-- Work item --
Exactly as given, write out all the entries again.

[Saved entries]
## RuInGa₂ in P4₂nm
ML-r²SCAN+rVV10 results
hole effective mass mh*: 0.4 mₑ

## Mg₂CdZnO₄ in I4̄2m
ML-r²SCAN, averaged at 300 K, over all directions results
mean hole effective mass mh*: 2.1 mₑ

## MgCd₂NpO₆ in P2₁/c
ML-r²SCAN+U results
hole effective mass mh*: 11 mₑ

## Rb₂Sc₃TiSi₃MoO₁₅ in R3m
ML-r²SCAN results
hole effective mass mh*: 11 mₑ

## GdB₃O₆ (gadolinium metaborate) in P1̄
ML-r²SCAN+rVV10, averaged at 300 K results
mean hole effective mass mh*: 4 mₑ

## Li4VAg2H12Ir in P21/m
ML-r²SCAN results
hole effective mass mh*: 2.7 mₑ

## CdFe₄V₂O₁₂ in R3m
ML-r²SCAN+U results
hole effective mass mh*: 4 mₑ

## CsNdZr₃TiS₁₀ in R3̄m
ML-r²SCAN+rVV10 results
hole effective mass mh*: 0.8 mₑ

## La₃ScN₄ in P2/c
ML-r²SCAN results
hole effective mass mh*: 0.7 mₑ

## K3IBr2 in Immm
ML-r²SCAN+rVV10 results
hole effective mass mh*: 2.2 mₑ

## ScTaO₄ (scandium tantalate) in I4₁md
ML-r²SCAN results
hole effective mass mh*: 2.1 mₑ

## C₈H₁₈N₄O₃ in C2/c
ML-r²SCAN+rVV10 results
hole effective mass mh*: 8 mₑ

## Ra₂(HF₂)(PF₆)F₂ in C2
ML-r²SCAN+rVV10 results
hole effective mass mh*: 11 mₑ

## NaBr·2H₂O in P2₁/c
ML-r²SCAN results
hole effective mass mh*: 9 mₑ

## Zn₂Te₂Pt₂S₉O₃ in I4̄2d
ML-r²SCAN+rVV10 results
hole effective mass mh*: 2.3 mₑ

## CuSe4S2Br2 in P-1
ML-r²SCAN+rVV10 results
hole effective mass mh*: 3.1 mₑ

## Y₁₂Al₆Te₂O₃₃ in P2₁/c
ML-r²SCAN results
hole effective mass mh*: 7 mₑ

## Sr₄In₂O₇ in Cmcm
ML-r²SCAN+rVV10 results
hole effective mass mh*: 1.3 mₑ

## SrScRhS₄ in P1̄
ML-r²SCAN results
hole effective mass mh*: 1.2 mₑ

## Li5ReN4 in Pmmn
ML-HSE06 with spin-orbit coupling where it matters, averaged at 300 K results
⟨mh*⟩ (HSE06): 1.9 mₑ

## Na₃FeHfO₄(CO₃) in P2₁/m
ML-r²SCAN+U results
hole effective mass mh*: 5 mₑ

## Na₃LiIrO₅ in P1̄
ML-r²SCAN results
hole effective mass mh*: 13 mₑ

## MnB4Te8S12O51 in Cc
ML-r²SCAN+U results
hole effective mass mh*: 33 mₑ

## Na₃ErV₂O₈ in P2₁/c
ML-r²SCAN results
hole effective mass mh*: 8 mₑ

## Li₂CdF₄ in Imma
ML-r²SCAN+U results
hole effective mass mh*: 4 mₑ

## AlVO₄ (aluminum vanadate) in P2₁2₁2
ML-r²SCAN results
hole effective mass mh*: 4 mₑ

## Cr₂Ge₃O₁₂ in C2/c
ML-r²SCAN+rVV10 results
hole effective mass mh*: 5 mₑ

## CsNa₂AlO₃ in C2/m
ML-r²SCAN results
hole effective mass mh*: 7 mₑ

## Ga₂GeTe₄ in Cccm
ML-r²SCAN+rVV10 results
hole effective mass mh*: 0.4 mₑ

## Si₂₁H₁₅AlO₂ in P1̄
ML-r²SCAN+rVV10 results
hole effective mass mh*: 1.3 mₑ

## Ca3SnN3 in R-3
ML-r²SCAN results
hole effective mass mh*: 1.6 mₑ

## MgZnGa2GeSe3 in Pc
an ML model of a calculation of effective masses (r²SCAN on HSE06's structure, without spin-orbit coupling) results
mean hole effective mass mh*: 0.5 mₑ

-- Solution --
## RuInGa₂ in P4₂nm
ML-r²SCAN+rVV10 results
hole effective mass mh*: 0.4 mₑ

## Mg₂CdZnO₄ in I4̄2m
ML-r²SCAN, averaged at 300 K, over all directions results
mean hole effective mass mh*: 2.1 mₑ

## MgCd₂NpO₆ in P2₁/c
ML-r²SCAN+U results
hole effective mass mh*: 11 mₑ

## Rb₂Sc₃TiSi₃MoO₁₅ in R3m
ML-r²SCAN results
hole effective mass mh*: 11 mₑ

## GdB₃O₆ (gadolinium metaborate) in P1̄
ML-r²SCAN+rVV10, averaged at 300 K results
mean hole effective mass mh*: 4 mₑ

## Li4VAg2H12Ir in P21/m
ML-r²SCAN results
hole effective mass mh*: 2.7 mₑ

## CdFe₄V₂O₁₂ in R3m
ML-r²SCAN+U results
hole effective mass mh*: 4 mₑ

## CsNdZr₃TiS₁₀ in R3̄m
ML-r²SCAN+rVV10 results
hole effective mass mh*: 0.8 mₑ

## La₃ScN₄ in P2/c
ML-r²SCAN results
hole effective mass mh*: 0.7 mₑ

## K3IBr2 in Immm
ML-r²SCAN+rVV10 results
hole effective mass mh*: 2.2 mₑ

## ScTaO₄ (scandium tantalate) in I4₁md
ML-r²SCAN results
hole effective mass mh*: 2.1 mₑ

## C₈H₁₈N₄O₃ in C2/c
ML-r²SCAN+rVV10 results
hole effective mass mh*: 8 mₑ

## Ra₂(HF₂)(PF₆)F₂ in C2
ML-r²SCAN+rVV10 results
hole effective mass mh*: 11 mₑ

## NaBr·2H₂O in P2₁/c
ML-r²SCAN results
hole effective mass mh*: 9 mₑ

## Zn₂Te₂Pt₂S₉O₃ in I4̄2d
ML-r²SCAN+rVV10 results
hole effective mass mh*: 2.3 mₑ

## CuSe4S2Br2 in P-1
ML-r²SCAN+rVV10 results
hole effective mass mh*: 3.1 mₑ

## Y₁₂Al₆Te₂O₃₃ in P2₁/c
ML-r²SCAN results
hole effective mass mh*: 7 mₑ

## Sr₄In₂O₇ in Cmcm
ML-r²SCAN+rVV10 results
hole effective mass mh*: 1.3 mₑ

## SrScRhS₄ in P1̄
ML-r²SCAN results
hole effective mass mh*: 1.2 mₑ

## Li5ReN4 in Pmmn
ML-HSE06 with spin-orbit coupling where it matters, averaged at 300 K results
⟨mh*⟩ (HSE06): 1.9 mₑ

## Na₃FeHfO₄(CO₃) in P2₁/m
ML-r²SCAN+U results
hole effective mass mh*: 5 mₑ

## Na₃LiIrO₅ in P1̄
ML-r²SCAN results
hole effective mass mh*: 13 mₑ

## MnB4Te8S12O51 in Cc
ML-r²SCAN+U results
hole effective mass mh*: 33 mₑ

## Na₃ErV₂O₈ in P2₁/c
ML-r²SCAN results
hole effective mass mh*: 8 mₑ

## Li₂CdF₄ in Imma
ML-r²SCAN+U results
hole effective mass mh*: 4 mₑ

## AlVO₄ (aluminum vanadate) in P2₁2₁2
ML-r²SCAN results
hole effective mass mh*: 4 mₑ

## Cr₂Ge₃O₁₂ in C2/c
ML-r²SCAN+rVV10 results
hole effective mass mh*: 5 mₑ

## CsNa₂AlO₃ in C2/m
ML-r²SCAN results
hole effective mass mh*: 7 mₑ

## Ga₂GeTe₄ in Cccm
ML-r²SCAN+rVV10 results
hole effective mass mh*: 0.4 mₑ

## Si₂₁H₁₅AlO₂ in P1̄
ML-r²SCAN+rVV10 results
hole effective mass mh*: 1.3 mₑ

## Ca3SnN3 in R-3
ML-r²SCAN results
hole effective mass mh*: 1.6 mₑ

## MgZnGa2GeSe3 in Pc
an ML model of a calculation of effective masses (r²SCAN on HSE06's structure, without spin-orbit coupling) results
mean hole effective mass mh*: 0.5 mₑ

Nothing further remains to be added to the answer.